> Assignment: Find the line containing "surface) -0.96 eV". Reproduce it and every line after it up to the end of the records, exactly as written.

[Collected data entries]
Start of Block

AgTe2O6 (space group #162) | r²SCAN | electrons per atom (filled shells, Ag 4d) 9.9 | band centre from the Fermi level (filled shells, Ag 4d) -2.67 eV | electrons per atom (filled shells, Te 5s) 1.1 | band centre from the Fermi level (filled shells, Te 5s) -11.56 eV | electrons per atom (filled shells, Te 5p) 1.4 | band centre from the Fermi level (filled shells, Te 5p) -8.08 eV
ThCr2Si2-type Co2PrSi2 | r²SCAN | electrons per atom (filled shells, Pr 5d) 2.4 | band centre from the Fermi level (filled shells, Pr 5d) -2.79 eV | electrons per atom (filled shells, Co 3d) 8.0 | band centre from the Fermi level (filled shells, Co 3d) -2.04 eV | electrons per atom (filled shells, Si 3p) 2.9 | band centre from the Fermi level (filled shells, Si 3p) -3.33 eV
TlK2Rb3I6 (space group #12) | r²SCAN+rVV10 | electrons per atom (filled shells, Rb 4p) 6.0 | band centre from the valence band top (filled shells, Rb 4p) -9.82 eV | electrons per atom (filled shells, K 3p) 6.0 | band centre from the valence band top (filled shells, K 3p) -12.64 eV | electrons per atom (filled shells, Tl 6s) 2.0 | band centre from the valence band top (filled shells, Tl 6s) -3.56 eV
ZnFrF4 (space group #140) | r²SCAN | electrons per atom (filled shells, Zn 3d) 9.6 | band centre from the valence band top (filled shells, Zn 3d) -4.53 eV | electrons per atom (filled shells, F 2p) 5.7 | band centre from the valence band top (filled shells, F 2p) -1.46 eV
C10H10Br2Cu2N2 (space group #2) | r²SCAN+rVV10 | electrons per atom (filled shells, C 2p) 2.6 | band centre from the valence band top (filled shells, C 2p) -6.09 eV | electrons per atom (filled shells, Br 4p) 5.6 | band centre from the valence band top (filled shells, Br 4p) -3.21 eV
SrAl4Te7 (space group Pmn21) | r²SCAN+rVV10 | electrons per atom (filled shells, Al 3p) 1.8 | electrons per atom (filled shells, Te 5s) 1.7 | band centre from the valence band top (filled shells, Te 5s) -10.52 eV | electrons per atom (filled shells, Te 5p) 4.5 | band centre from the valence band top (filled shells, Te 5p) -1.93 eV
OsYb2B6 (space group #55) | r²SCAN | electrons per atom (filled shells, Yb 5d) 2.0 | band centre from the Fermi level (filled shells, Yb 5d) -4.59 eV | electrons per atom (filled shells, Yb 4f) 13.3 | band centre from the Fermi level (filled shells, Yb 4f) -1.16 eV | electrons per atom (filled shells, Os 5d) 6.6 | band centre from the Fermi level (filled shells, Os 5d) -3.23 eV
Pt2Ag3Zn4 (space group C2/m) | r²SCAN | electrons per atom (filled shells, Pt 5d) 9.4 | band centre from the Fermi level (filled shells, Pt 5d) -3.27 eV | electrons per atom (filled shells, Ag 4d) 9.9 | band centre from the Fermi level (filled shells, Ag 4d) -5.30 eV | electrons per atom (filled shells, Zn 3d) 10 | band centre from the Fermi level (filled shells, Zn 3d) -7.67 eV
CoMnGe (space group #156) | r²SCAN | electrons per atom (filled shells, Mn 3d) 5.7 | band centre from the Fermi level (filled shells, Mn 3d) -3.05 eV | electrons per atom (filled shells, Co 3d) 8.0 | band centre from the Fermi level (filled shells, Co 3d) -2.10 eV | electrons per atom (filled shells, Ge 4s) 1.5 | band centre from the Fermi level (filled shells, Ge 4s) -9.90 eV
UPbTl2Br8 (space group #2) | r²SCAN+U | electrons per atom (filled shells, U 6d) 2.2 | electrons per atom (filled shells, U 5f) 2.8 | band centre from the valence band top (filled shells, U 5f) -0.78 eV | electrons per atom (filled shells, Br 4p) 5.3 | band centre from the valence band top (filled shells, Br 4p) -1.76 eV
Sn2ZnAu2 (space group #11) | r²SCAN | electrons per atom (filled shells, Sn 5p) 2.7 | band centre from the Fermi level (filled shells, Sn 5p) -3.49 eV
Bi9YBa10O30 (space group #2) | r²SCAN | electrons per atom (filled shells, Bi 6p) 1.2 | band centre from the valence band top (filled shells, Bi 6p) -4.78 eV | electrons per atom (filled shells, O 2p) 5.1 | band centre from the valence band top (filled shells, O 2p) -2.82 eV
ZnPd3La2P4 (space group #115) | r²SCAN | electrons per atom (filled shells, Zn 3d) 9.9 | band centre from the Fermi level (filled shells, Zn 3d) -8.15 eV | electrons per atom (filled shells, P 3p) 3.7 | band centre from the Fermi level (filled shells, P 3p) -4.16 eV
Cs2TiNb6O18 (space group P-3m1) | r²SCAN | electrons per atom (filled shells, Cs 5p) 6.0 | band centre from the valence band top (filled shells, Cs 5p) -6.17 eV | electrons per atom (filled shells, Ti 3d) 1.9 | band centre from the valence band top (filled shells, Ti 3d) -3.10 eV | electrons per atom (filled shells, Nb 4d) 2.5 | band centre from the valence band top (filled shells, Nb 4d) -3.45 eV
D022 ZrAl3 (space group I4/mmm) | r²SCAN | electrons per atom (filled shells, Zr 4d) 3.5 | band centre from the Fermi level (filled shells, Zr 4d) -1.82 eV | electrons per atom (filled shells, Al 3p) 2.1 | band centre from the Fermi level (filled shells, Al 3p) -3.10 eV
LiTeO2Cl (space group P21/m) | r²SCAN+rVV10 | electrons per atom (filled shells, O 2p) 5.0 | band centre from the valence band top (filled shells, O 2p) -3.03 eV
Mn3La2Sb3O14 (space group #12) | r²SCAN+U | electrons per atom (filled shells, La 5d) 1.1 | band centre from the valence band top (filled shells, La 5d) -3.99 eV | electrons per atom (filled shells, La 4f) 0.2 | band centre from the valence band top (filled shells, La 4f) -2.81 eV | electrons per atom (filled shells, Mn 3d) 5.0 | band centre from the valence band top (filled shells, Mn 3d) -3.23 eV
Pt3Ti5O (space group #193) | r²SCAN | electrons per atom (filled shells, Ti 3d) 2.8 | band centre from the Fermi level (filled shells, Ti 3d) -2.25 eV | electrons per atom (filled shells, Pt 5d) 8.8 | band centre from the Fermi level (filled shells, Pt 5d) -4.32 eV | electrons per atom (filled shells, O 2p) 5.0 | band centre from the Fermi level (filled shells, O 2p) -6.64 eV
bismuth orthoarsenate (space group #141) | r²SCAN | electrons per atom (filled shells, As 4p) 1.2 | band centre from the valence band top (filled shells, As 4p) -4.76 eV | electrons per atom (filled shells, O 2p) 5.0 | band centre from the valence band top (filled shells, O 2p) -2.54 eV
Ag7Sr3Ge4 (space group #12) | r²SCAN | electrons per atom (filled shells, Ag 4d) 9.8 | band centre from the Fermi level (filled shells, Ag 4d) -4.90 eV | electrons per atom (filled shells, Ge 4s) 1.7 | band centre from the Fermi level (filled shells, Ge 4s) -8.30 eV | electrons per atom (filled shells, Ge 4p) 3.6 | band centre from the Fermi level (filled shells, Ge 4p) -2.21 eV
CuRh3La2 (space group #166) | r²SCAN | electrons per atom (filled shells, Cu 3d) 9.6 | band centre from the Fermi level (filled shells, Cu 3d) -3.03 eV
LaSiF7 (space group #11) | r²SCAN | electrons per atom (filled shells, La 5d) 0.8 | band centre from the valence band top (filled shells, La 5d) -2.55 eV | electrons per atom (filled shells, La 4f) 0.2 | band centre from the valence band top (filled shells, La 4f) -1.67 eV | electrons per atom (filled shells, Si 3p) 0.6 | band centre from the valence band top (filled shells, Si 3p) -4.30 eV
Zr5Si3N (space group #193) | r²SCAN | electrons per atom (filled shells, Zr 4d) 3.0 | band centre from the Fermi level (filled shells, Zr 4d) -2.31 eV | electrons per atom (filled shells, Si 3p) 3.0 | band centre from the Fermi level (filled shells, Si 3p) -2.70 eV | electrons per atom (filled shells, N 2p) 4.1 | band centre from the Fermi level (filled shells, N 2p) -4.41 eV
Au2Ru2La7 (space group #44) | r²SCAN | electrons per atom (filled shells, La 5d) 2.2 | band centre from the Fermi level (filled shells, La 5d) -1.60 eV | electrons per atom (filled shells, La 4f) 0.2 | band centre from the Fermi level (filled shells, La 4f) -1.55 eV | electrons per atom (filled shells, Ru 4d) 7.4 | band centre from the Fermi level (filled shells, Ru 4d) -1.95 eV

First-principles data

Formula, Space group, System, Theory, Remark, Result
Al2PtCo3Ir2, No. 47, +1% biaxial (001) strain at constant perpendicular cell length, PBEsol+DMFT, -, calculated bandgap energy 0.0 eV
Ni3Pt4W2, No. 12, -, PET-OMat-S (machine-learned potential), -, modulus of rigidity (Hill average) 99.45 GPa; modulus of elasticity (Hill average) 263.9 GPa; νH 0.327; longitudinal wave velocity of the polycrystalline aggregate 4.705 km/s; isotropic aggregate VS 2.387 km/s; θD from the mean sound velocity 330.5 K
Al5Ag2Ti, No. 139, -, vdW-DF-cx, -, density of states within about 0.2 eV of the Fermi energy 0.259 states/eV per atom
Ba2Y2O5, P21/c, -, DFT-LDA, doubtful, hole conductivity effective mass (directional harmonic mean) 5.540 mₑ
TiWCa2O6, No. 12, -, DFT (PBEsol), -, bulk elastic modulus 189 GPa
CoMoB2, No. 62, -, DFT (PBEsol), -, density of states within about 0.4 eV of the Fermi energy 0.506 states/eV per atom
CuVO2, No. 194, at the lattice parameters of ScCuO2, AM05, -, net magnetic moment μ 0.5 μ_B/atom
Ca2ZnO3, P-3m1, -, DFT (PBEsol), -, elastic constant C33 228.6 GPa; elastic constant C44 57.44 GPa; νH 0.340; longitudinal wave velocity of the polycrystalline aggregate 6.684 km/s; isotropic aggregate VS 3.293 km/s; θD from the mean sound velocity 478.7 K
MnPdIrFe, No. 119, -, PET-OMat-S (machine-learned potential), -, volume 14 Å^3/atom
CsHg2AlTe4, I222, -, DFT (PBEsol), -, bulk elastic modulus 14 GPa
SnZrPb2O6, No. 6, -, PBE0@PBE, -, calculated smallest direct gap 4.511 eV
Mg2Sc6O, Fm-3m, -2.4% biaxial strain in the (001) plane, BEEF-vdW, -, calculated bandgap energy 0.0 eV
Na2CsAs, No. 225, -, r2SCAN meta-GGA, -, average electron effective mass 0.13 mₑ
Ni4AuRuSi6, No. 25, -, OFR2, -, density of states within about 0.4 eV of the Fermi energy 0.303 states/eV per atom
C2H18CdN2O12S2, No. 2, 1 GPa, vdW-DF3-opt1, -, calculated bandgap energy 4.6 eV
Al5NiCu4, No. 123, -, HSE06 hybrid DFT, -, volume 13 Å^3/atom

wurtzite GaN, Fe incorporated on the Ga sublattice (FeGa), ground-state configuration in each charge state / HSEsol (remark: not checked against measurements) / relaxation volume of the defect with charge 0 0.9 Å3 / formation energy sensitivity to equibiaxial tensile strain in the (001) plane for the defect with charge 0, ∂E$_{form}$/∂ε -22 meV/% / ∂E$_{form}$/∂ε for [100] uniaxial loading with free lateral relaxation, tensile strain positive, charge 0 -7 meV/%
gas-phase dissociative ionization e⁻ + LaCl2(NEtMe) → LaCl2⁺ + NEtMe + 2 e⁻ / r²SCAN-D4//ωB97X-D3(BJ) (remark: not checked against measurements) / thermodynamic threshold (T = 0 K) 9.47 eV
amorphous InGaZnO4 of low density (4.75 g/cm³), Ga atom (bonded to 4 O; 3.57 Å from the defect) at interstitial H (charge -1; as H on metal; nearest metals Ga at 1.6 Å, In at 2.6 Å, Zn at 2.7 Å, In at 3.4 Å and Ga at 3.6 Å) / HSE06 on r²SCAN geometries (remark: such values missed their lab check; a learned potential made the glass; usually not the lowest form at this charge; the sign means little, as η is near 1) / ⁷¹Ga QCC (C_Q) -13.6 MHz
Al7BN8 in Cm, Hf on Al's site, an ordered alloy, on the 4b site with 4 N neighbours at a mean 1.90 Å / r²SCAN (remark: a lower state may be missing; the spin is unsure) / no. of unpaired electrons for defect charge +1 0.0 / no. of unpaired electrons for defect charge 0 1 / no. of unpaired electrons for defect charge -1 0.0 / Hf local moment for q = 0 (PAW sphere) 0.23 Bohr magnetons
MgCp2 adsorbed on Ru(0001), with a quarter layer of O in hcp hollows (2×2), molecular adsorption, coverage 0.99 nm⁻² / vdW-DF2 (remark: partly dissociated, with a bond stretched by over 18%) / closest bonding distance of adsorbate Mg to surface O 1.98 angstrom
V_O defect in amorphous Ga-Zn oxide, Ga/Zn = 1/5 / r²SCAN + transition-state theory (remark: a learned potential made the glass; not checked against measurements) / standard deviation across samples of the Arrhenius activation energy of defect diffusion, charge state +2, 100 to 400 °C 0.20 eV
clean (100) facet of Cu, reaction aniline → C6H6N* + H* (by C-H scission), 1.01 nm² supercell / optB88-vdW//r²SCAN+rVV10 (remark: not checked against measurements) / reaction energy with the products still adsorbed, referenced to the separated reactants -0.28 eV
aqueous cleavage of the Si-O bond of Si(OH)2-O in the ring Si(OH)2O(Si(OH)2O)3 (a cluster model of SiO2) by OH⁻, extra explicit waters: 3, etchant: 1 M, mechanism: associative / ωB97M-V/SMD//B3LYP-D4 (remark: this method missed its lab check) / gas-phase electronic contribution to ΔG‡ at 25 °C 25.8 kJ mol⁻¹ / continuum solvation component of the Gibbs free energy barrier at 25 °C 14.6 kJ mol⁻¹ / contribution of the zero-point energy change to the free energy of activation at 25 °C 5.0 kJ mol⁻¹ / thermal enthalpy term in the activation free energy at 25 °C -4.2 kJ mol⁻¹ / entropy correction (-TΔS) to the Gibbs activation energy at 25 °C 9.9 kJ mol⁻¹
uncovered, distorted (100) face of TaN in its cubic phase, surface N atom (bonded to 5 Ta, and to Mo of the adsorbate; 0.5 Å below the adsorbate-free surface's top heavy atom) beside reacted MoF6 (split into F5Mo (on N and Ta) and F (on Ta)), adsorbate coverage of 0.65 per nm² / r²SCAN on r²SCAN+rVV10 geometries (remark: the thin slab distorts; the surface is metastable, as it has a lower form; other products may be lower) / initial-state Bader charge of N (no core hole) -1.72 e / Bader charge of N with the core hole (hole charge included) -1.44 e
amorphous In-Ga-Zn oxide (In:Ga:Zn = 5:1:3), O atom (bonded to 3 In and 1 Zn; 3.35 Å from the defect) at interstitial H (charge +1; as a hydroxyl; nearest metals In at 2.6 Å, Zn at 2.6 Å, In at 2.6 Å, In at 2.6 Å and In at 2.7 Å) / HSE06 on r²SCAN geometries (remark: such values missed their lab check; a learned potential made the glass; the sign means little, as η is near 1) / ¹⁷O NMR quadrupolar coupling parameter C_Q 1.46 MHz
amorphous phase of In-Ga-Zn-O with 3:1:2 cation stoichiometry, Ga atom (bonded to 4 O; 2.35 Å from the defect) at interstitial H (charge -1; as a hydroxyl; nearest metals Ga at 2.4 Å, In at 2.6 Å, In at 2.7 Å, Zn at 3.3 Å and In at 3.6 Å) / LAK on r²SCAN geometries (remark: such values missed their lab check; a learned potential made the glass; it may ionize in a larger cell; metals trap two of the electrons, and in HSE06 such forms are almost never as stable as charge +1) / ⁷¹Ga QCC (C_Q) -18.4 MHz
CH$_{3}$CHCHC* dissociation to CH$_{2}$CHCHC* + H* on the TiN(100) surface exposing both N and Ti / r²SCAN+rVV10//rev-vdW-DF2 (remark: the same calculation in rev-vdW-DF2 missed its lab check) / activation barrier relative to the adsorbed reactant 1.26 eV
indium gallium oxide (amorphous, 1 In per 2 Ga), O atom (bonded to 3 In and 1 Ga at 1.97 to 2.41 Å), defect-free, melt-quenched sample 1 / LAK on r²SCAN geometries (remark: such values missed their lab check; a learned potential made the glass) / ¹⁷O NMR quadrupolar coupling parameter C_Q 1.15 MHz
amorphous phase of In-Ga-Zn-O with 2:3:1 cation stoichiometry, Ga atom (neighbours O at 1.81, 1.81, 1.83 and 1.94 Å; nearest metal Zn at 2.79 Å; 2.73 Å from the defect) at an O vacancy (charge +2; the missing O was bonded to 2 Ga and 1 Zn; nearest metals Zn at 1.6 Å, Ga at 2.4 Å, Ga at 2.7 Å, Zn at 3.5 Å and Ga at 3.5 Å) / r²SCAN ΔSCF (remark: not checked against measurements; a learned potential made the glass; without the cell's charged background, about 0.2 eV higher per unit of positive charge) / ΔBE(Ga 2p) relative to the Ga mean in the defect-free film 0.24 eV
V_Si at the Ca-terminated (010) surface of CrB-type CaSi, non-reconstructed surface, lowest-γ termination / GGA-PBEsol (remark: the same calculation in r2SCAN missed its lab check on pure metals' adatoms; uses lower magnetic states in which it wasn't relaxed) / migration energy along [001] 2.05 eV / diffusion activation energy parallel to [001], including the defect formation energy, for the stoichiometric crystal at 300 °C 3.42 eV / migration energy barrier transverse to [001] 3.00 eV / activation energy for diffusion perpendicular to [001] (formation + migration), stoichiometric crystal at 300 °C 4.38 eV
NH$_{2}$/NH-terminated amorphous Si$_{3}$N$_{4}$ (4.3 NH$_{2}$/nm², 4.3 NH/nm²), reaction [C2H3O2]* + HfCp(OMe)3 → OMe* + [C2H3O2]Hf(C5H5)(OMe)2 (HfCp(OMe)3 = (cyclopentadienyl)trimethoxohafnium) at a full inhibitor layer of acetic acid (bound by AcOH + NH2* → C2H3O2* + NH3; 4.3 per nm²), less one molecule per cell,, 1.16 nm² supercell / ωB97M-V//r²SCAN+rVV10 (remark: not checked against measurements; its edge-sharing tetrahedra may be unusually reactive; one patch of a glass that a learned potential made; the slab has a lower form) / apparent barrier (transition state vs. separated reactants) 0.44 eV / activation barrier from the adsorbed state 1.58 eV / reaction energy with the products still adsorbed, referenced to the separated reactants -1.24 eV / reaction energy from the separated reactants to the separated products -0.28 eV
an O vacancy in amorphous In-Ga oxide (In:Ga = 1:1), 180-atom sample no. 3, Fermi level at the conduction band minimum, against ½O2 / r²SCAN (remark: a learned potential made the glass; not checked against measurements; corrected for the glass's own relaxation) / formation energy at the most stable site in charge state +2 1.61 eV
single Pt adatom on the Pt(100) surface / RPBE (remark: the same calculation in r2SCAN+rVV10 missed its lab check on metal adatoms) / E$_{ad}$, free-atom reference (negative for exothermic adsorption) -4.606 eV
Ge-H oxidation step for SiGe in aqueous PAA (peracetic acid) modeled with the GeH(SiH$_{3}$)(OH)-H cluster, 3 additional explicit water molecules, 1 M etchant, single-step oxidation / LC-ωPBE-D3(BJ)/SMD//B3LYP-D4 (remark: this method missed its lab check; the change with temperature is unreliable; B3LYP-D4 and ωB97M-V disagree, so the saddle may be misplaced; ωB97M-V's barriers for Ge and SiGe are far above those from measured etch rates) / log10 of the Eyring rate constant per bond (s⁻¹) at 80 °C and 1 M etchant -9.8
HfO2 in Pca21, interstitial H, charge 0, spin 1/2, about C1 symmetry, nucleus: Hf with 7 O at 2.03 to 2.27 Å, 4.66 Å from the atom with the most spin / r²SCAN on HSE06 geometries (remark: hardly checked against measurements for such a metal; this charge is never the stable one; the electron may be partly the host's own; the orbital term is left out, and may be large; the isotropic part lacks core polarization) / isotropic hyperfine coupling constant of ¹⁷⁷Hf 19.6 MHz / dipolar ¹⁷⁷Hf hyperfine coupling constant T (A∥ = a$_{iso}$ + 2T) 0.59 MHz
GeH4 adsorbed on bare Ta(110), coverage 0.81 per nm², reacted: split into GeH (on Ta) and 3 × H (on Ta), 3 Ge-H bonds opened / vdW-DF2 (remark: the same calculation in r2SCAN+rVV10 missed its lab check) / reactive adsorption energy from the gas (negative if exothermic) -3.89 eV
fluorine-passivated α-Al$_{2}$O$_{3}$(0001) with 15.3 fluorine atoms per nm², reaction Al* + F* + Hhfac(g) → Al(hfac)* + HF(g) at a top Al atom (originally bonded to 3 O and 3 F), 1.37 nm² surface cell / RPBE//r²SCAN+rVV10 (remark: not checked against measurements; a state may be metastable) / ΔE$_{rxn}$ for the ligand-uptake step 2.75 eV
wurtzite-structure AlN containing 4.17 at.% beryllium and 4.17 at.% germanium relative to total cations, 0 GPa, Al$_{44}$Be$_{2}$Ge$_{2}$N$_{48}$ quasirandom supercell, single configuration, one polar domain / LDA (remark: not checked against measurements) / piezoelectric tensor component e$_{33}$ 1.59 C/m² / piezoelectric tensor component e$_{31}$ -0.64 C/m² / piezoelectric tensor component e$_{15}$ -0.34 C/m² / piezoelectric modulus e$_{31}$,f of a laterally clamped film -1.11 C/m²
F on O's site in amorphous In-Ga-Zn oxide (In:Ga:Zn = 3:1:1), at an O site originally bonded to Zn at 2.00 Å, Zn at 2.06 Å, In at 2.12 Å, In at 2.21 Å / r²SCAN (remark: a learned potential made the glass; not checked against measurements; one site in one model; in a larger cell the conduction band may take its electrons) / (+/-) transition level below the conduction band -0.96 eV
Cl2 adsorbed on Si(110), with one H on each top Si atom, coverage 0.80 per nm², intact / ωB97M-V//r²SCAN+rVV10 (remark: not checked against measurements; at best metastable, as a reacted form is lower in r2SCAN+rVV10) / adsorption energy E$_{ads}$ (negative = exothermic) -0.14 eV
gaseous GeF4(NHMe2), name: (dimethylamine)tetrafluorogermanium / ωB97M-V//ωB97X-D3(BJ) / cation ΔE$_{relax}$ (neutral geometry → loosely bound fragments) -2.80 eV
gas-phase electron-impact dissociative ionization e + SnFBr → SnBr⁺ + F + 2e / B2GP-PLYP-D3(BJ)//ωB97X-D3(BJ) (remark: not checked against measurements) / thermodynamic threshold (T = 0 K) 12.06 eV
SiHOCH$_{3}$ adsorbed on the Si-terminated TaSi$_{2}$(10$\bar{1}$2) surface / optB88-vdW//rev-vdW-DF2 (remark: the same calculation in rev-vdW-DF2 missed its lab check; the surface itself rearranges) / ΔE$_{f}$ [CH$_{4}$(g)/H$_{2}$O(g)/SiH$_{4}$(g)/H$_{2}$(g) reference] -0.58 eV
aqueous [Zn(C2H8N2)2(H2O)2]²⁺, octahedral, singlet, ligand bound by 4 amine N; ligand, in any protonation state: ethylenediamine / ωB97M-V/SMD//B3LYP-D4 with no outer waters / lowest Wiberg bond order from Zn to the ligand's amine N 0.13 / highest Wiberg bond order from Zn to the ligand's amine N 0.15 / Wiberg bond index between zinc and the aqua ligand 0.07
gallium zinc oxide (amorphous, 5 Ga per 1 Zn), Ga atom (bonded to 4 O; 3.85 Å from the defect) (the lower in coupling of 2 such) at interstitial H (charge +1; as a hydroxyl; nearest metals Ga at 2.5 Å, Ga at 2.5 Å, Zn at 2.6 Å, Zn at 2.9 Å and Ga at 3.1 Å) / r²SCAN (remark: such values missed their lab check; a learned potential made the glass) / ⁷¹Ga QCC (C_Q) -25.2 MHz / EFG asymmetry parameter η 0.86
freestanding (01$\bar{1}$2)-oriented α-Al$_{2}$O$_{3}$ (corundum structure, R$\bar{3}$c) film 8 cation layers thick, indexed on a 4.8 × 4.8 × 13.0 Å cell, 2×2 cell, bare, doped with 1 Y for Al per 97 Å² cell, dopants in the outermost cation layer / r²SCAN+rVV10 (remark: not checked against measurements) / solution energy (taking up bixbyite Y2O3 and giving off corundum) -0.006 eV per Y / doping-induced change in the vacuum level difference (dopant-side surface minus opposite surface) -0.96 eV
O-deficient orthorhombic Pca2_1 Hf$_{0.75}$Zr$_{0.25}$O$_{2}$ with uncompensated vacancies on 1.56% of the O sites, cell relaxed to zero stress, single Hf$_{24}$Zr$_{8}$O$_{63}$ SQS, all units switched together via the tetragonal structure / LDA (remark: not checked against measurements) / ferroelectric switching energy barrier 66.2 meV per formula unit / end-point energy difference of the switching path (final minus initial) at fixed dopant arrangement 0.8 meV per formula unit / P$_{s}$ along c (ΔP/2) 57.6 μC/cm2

End of Block

> Reply to the task:
freestanding (01$\bar{1}$2)-oriented α-Al$_{2}$O$_{3}$ (corundum structure, R$\bar{3}$c) film 8 cation layers thick, indexed on a 4.8 × 4.8 × 13.0 Å cell, 2×2 cell, bare, doped with 1 Y for Al per 97 Å² cell, dopants in the outermost cation layer / r²SCAN+rVV10 (remark: not checked against measurements) / solution energy (taking up bixbyite Y2O3 and giving off corundum) -0.006 eV per Y / doping-induced change in the vacuum level difference (dopant-side surface minus opposite surface) -0.96 eV
O-deficient orthorhombic Pca2_1 Hf$_{0.75}$Zr$_{0.25}$O$_{2}$ with uncompensated vacancies on 1.56% of the O sites, cell relaxed to zero stress, single Hf$_{24}$Zr$_{8}$O$_{63}$ SQS, all units switched together via the tetragonal structure / LDA (remark: not checked against measurements) / ferroelectric switching energy barrier 66.2 meV per formula unit / end-point energy difference of the switching path (final minus initial) at fixed dopant arrangement 0.8 meV per formula unit / P$_{s}$ along c (ΔP/2) 57.6 μC/cm2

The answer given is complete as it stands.